◆ WHAT NEEDS TO BE DONE
Output exactly the span of lines beginning with the one that holds "YNbBa6; P4/mmm; ML-r²SCAN; 55.9" and ending with the last line of the data below.

━━ INPUT DATA

Al0.125Ga0.875As/AlAs0.625Sb0.375 on GaAs(001); ML-HSE06 + SOC (remark: this method failed a lab check); electron barrier from the first layer into the second layer: 0.0 eV
AlP/AlAs0.3125P0.6875 on ZnSe0.375Te0.625(001); ML-HSE06 + SOC (remark: this method failed a lab check); electron barrier from the first layer into the second layer: 0.1 eV
interface of InAs with GaAs1−xSbx (x = 0.5), strained to GaAs (001); ML-HSE06 + SOC (remark: this method failed a lab check); electron barrier from the first layer into the second layer: 0.8 eV
interface of InxAl1−xAs (x = 0.6875) with GaSb, strained to InP (001); ML-HSE06 + SOC (remark: this method failed a lab check); electron barrier from the first layer into the second layer: 0.6 eV
interface of In0.125Ga0.875As0.6875P0.3125 with AlxGa1−xAs (x = 0.625), strained to GaAs (001); ML-HSE06 + SOC (remark: this method failed a lab check); electron barrier from the first layer into the second layer: 0.3 eV
interface of InxGa1−xP (x = 0.375) with AlSb, strained to InP (001); ML-HSE06 + SOC (remark: this method failed a lab check); electron barrier from the first layer into the second layer: 0.4 eV
interface of InxGa1−xAs (x = 0.9375) with GaAs1−xSbx (x = 0.9375), strained to InAs (110); ML-HSE06 + SOC (remark: this method failed a lab check); electron barrier from the first layer into the second layer: 0.9 eV
interface of In0.5625Al0.4375As0.6875Sb0.3125 with AlSb, strained to In0.75Al0.25As (001); ML-HSE06 + SOC (remark: this method failed a lab check); electron barrier from the first layer into the second layer: 0.5 eV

triclinic Cs₄CrIn₃Te₈O₃₂ (P1̄, no. 2) was studied in ML-r2SCAN shifted to the HSE06 gap, where its η_max of an ideal 0.5 μm thick solar cell (direct transitions only) equals 3.1 %. orthorhombic Ra₂GePuO₆ (Fmmm, no. 69) was studied in ML-r2SCAN+U shifted to the HSE06 gap, where its η_max of an ideal 0.5 μm thick solar cell (direct transitions only) equals 1.7 %. trigonal CsSrInCl₆ (P3̄1c, no. 163) was studied in ML-r2SCAN+rVV10 shifted to the HSE06 gap, where its η_max of an ideal 0.5 μm thick solar cell (direct transitions only) equals 0.0 %. monoclinic Ca₂MgUO₆ (P2₁/c, no. 14) was studied in ML-r2SCAN shifted to the HSE06 gap with spin–orbit coupling, where its η_max of an ideal 0.5 μm thick solar cell (direct transitions only) equals 0.2 %. Within ML-r2SCAN shifted to the HSE06 gap, orthorhombic BaBe₂Ge₂O₇ (Pmn2₁, no. 31) is found to have a η_max of an ideal 0.5 μm thick solar cell (direct transitions only) of 0.0 %. Ba24Sr7PbO32 (R3m) was studied in ML-r2SCAN shifted to the HSE06 gap, where its η_max of an ideal 0.5 μm thick solar cell (direct transitions only) equals 0.6 %. orthorhombic Y₂TiO₅ (Cmc2₁, no. 36) was studied in ML-r2SCAN shifted to the HSE06 gap, where its η_max of an ideal 0.5 μm thick solar cell (direct transitions only) equals 0.0 %. Within ML-r2SCAN shifted to the HSE06 gap, rhombohedral Ba₂SrZn₃F₁₂ (R3̄m, no. 166) is found to have a η_max of an ideal 0.5 μm thick solar cell (direct transitions only) of 0.0 %. monoclinic Fe₃As₂(PO₄)₄ (C2/m, no. 12) was studied in ML-r2SCAN shifted to the HSE06 gap, where its η_max of an ideal 0.5 μm thick solar cell (direct transitions only) equals 0.8 %. Within ML-r2SCAN shifted to the HSE06 gap, monoclinic CaHg₃O₂ (C2/m, no. 12) is found to have a η_max of an ideal 0.5 μm thick solar cell (direct transitions only) of 12.3 %. Within ML-r2SCAN+U shifted to the HSE06 gap, Li2CeMoF8 (P-1) is found to have a η_max of an ideal 0.5 μm thick solar cell (direct transitions only) of 0.1 %. monoclinic PaICl₆ (P2₁/m, no. 11) was studied in ML-r2SCAN+rVV10 shifted to the HSE06 gap, where its η_max of an ideal 0.5 μm thick solar cell (direct transitions only) equals 3.6 %. RbZnRhF6 (P1) was studied in ML-r2SCAN shifted to the HSE06 gap, where its η_max of an ideal 0.5 μm thick solar cell (direct transitions only) equals 0.0 %. Within ML-r2SCAN+rVV10 shifted to the HSE06 gap, trigonal BeZnTe₂ (P3m1, no. 156) is found to have a η_max of an ideal 0.5 μm thick solar cell (direct transitions only) of 5.0 %. hexagonal Pd₄OCl₆ (P6₃mc, no. 186) was studied in ML-r2SCAN shifted to the HSE06 gap, where its η_max of an ideal 0.5 μm thick solar cell (direct transitions only) equals 9.8 %. BeSe (F-43m) was studied in ML-r2SCAN shifted to the HSE06 gap, where its η_max of an ideal 0.5 μm thick solar cell (direct transitions only) equals 0.0 %. Ca8Sn2BSeNO16 (C2/c) was studied in ML-r2SCAN+rVV10 shifted to the HSE06 gap, where its η_max of an ideal 0.5 μm thick solar cell (direct transitions only) equals 0.0 %. Within ML-r2SCAN+rVV10 shifted to the HSE06 gap, C20H22As4S6 (P-1) is found to have a η_max of an ideal 0.5 μm thick solar cell (direct transitions only) of 8.9 %. tetragonal Ca₃CoAlZr₂SiO₁₂ (I4̄2d, no. 122) was studied in ML-r2SCAN+U shifted to the HSE06 gap, where its η_max of an ideal 0.5 μm thick solar cell (direct transitions only) equals 0.8 %. monoclinic Sr₃P₃N₇ (P2/c, no. 13) was studied in ML-r2SCAN shifted to the HSE06 gap, where its η_max of an ideal 0.5 μm thick solar cell (direct transitions only) equals 0.0 %. Within ML-r2SCAN+rVV10 shifted to the HSE06 gap, Mg3SbP (Pnma) is found to have a η_max of an ideal 0.5 μm thick solar cell (direct transitions only) of 18.2 %. tetragonal Rb₂AuCl₅ (I4mm, no. 107) was studied in ML-r2SCAN+rVV10 shifted to the HSE06 gap, where its η_max of an ideal 0.5 μm thick solar cell (direct transitions only) equals 21.7 %. Cs2RbSb3S6 (Cmce) was studied in ML-r2SCAN+rVV10 shifted to the HSE06 gap, where its η_max of an ideal 0.5 μm thick solar cell (direct transitions only) equals 10.1 %. monoclinic Rb₄AmF₁₀ (C2/m, no. 12) was studied in ML-r2SCAN shifted to the HSE06 gap, where its η_max of an ideal 0.5 μm thick solar cell (direct transitions only) equals 2.6 %.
Surrogate-model predictions.

formula; symmetry; method; spectral reflectance R(λ) at 633 nm [%]
B2 Ca1 Ni7 Pd2; R-3m; ML-r²SCAN; 60.4
Hf7VCoSn7Rh7; P-3m1; ML-r²SCAN; 47.4
Ho3 Pt1; Pnma; ML-r²SCAN; 55.2
Hf3 Pd1 Pt12; P4/mmm; ML-r²SCAN; 58.3
Ga3 La2 Rh1; Cm; ML-r²SCAN; 54.6
Ag3 Au2 Sn8; Cmmm; ML-r²SCAN; 76.1
YNbBa6; P4/mmm; ML-r²SCAN; 55.9
Mn2Ni2RhIrAl2; P4/mmm; ML-r²SCAN; 52.2
Fe3 Ni5 Te8; I4/m; ML-r²SCAN; 52.4
In1 Ir1 Ni3 Sc1 Si2; P3; ML-r²SCAN; 51.2
Ag2 Cs2 Pd1; R-3m; ML-r2SCAN+rVV10; 32.9
Au1 La2 Zn2; Pm; ML-r²SCAN; 63.2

━━━━

◆ TASK RESULT
YNbBa6; P4/mmm; ML-r²SCAN; 55.9
Mn2Ni2RhIrAl2; P4/mmm; ML-r²SCAN; 52.2
Fe3 Ni5 Te8; I4/m; ML-r²SCAN; 52.4
In1 Ir1 Ni3 Sc1 Si2; P3; ML-r²SCAN; 51.2
Ag2 Cs2 Pd1; R-3m; ML-r2SCAN+rVV10; 32.9
Au1 La2 Zn2; Pm; ML-r²SCAN; 63.2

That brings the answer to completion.